Look through the records below for the line with "compound, symmetry, theory, result" and the line with "At the PW91", then return those lines and all lines between, exactly.

(Data shown Opens)

Computed values

Within optB88-vdW, HfTaGe (No. 139) is found to have a volume of 18.6 Å³/atom.
Within PET-OMat-S (machine-learned potential), Ga₂GeS (No. 166) is found to have a volume of 19.1 Å³/atom.
Ta₅Rh (No. 123) was studied in BEEF-vdW, where its volume equals 17.6 Å³/atom.
ZnAlBiTe (R3m) was studied in LDA, where its volume equals 29.4 Å³/atom.
Within MACE-MPA-0 (machine-learned potential), MnGa (P213) (at 10 GPa) is found to have a volume of 13.3 Å³/atom.
Within PET-OMat-S (machine-learned potential), Co2RhAl3 (Cmmm) is found to have a volume of 12.3 Å³/atom.
Within EAM (force field), Mo₄Ag (No. 87) is found to have a volume of 16.2 Å³/atom.
Within r2SCAN, SrPtO₃ (No. 74) ((100) plane strained biaxially by -2%) is found to have a volume of 12.2 Å³/atom.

compound, symmetry, theory, result
MnFeIr2Co2In2, #115, DFT-r2SCAN, volume 14.6 Å³/atom
La2YCu3O6, #12, DFT-PBEsol, formation energy -2.38 eV/atom
CdGa2AsPO7, #146, DFT-r2SCAN, formation energy -1.71 eV/atom
BaNiGa2, #63, DFT-r2SCAN, lattice constant a 4.093 Å; lattice constant b 12.06 Å; lattice constant c 7.106 Å; density 6.353 g/cm³; mean distance to the nearest neighbour 2.641 Å; shortest distance from Ni to its first shell of neighbours 2.456 Å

First-principles data

At the PBEsol+D3(BJ) level, ordered SnS1.25Se0.75 (space group P3m1) shows a hole eff. mass (directional harmonic avg.) of 0.509 m_e.
At the PW91 level, InGa2N3 (space group Cm) ([010] axis strained uniaxially by -1%) (remark: doubtful) shows a hole eff. mass (directional harmonic avg.) of 0.186 m_e.
At the r2SCAN+D3(BJ) level, ordered InSe0.25S0.75 (space group P1) (-0.75% (001) biaxial strain) shows a hole eff. mass (directional harmonic avg.) of 0.371 m_e, a strain energy E_s of 0.596 meV per atom and a mean in-plane stress σ_∥ (positive = tensile) of -0.466 GPa.
At the DFT (PBE) level, 4H-silicon carbide (space group P63mc) (-1.2% (0001) biaxial strain) shows a hole eff. mass (directional harmonic avg.) of 0.724 m_e. As measured, unstrained SiC (4H, P63mc) has a hole mass of 1 m_e (300 K).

(Data shown Closes)

→ Written solution:
compound, symmetry, theory, result
MnFeIr2Co2In2, #115, DFT-r2SCAN, volume 14.6 Å³/atom
La2YCu3O6, #12, DFT-PBEsol, formation energy -2.38 eV/atom
CdGa2AsPO7, #146, DFT-r2SCAN, formation energy -1.71 eV/atom
BaNiGa2, #63, DFT-r2SCAN, lattice constant a 4.093 Å; lattice constant b 12.06 Å; lattice constant c 7.106 Å; density 6.353 g/cm³; mean distance to the nearest neighbour 2.641 Å; shortest distance from Ni to its first shell of neighbours 2.456 Å

First-principles data

At the PBEsol+D3(BJ) level, ordered SnS1.25Se0.75 (space group P3m1) shows a hole eff. mass (directional harmonic avg.) of 0.509 m_e.
At the PW91 level, InGa2N3 (space group Cm) ([010] axis strained uniaxially by -1%) (remark: doubtful) shows a hole eff. mass (directional harmonic avg.) of 0.186 m_e.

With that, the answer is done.